Once you reach the line containing "orthorhombic PdRh4Ir &" in the entries below, write out that line and each one after it down to the line containing "trigonal Sc2AlSiAu2 &", exactly and with nothing added.

··· Records for this exercise ···

Compound & Space group & System & Functional & Result \\
\hline
orthorhombic Sc5TiPd6 & Immm & - & ML-DFT (r2SCAN) & estimated fundamental gap including spin–orbit effects 0.00 eV \\
Ba4Y6Fe5Pd34 & P63/mmc & - & ML-DFT (r2SCAN) & CIE L* 78.7 \\
tetragonal Ni9Cu2Ga & P4/mmm & - & ML-DFT (r2SCAN) & B 203 GPa \\
hexagonal Sc7Ga4 & P-6m2 & - & ML-DFT (r2SCAN) & absorptive part of the interband relative permittivity at 3 eV 9.6 \\
Ca2In3Au2 & C2/m & - & ML-DFT (r2SCAN) & absorptive part of the interband relative permittivity at 3 eV 8.2 \\
tetragonal Ti4Mn6Cr2Fe4Cu7Ir2 & P4/mmm & - & ML-DFT (r2SCAN) & longitudinal speed of sound 5.23 km/s \\
monoclinic Bi4GeS7 & C2/m & - & ML-HSE06+D3 & magnetization M 0.000 Bohr magnetons per atom \\
LiGaTe2 & I-42d & - & ML-r2SCAN+rVV10 & vibrational free energy at 200 K 0.5 meV atom⁻¹ \\
triclinic Zr3In2Sn6Te3Se18 & P-1 & - & ML-r2SCAN+rVV10 & volume per atom 28.1 A^3/atom \\
orthorhombic Lu7Ir2S2 & Imm2 & - & ML-DFT (r2SCAN) & R at the reflectance dip 33.7 % \\
triclinic Pu2Sc3Pb3O16 & P-1 & - & ML-DFT (r2SCAN) & calculated density 7.32 g/cc \\
monoclinic Cs3Tl3V10O28 & Cm & - & ML-r2SCAN+rVV10 shifted to the HSE06 gap & E_onset (direct absorption, α = 10/μm) 3.78 eV \\
orthorhombic K2SnAs2 & Ibam & (010) facet, from the bulk band edges & ML-hybrid DFT (HSE06) & CBM depth below vacuum 1.79 eV \\
tetragonal LaHf3As4 & I4/mmm & - & ML-DFT (r2SCAN) & minimum unscreened plasma energy over polarizations 3.97 eV \\
orthorhombic PdRh4Ir & Pmmm & - & ML-DFT (r2SCAN) & magnetization M 0.001 Bohr magnetons per atom \\
rhombohedral RhGeS3 & R-3 & - & ML-r2SCAN+rVV10 & first-moment Debye temperature 475 K \\
MoS2 (0001) [P63/mmc] grown on Ge (100) [Fd-3m] & - & - & ML-r2SCAN+rVV10 with HSE06 band edges & conduction-band edge of MoS2 above that of Ge -0.06 eV \\
tetragonal Rb2PbF4 & I4/mmm & - & ML-r2SCAN+U+rVV10 & c-axis hole effective mass 1.47 m₀ \\
orthorhombic La2Be5Zn3Cu7 & Cmm2 & - & ML-DFT (r2SCAN) & Young's modulus (Y) 122 GPa \\
Mo3As2 & R-3c & - & ML-DFT (r2SCAN) & bulk modulus divided by modulus of rigidity 2.38 \\
monoclinic Ag3Ga4 & C2/m & - & ML-DFT (r2SCAN) & resistivity–mean free path product along the worst axis 16.0 ×10⁻¹⁶ Ω m² \\
Ta3Ti3Ga6Pd4 & P63/mcm & - & ML-DFT (r2SCAN) & estimated fundamental gap including spin–orbit effects 0.00 eV \\
trigonal Sc2AlSiAu2 & P-3c1 & - & ML-DFT (r2SCAN) & C13 71 GPa \\
tetragonal Ge2Se5 & I41cd & - & ML-r2SCAN+SOC & valence-band spin-splitting energy 0.87 meV \\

···

Written answer:
orthorhombic PdRh4Ir & Pmmm & - & ML-DFT (r2SCAN) & magnetization M 0.001 Bohr magnetons per atom \\
rhombohedral RhGeS3 & R-3 & - & ML-r2SCAN+rVV10 & first-moment Debye temperature 475 K \\
MoS2 (0001) [P63/mmc] grown on Ge (100) [Fd-3m] & - & - & ML-r2SCAN+rVV10 with HSE06 band edges & conduction-band edge of MoS2 above that of Ge -0.06 eV \\
tetragonal Rb2PbF4 & I4/mmm & - & ML-r2SCAN+U+rVV10 & c-axis hole effective mass 1.47 m₀ \\
orthorhombic La2Be5Zn3Cu7 & Cmm2 & - & ML-DFT (r2SCAN) & Young's modulus (Y) 122 GPa \\
Mo3As2 & R-3c & - & ML-DFT (r2SCAN) & bulk modulus divided by modulus of rigidity 2.38 \\
monoclinic Ag3Ga4 & C2/m & - & ML-DFT (r2SCAN) & resistivity–mean free path product along the worst axis 16.0 ×10⁻¹⁶ Ω m² \\
Ta3Ti3Ga6Pd4 & P63/mcm & - & ML-DFT (r2SCAN) & estimated fundamental gap including spin–orbit effects 0.00 eV \\
trigonal Sc2AlSiAu2 & P-3c1 & - & ML-DFT (r2SCAN) & C13 71 GPa \\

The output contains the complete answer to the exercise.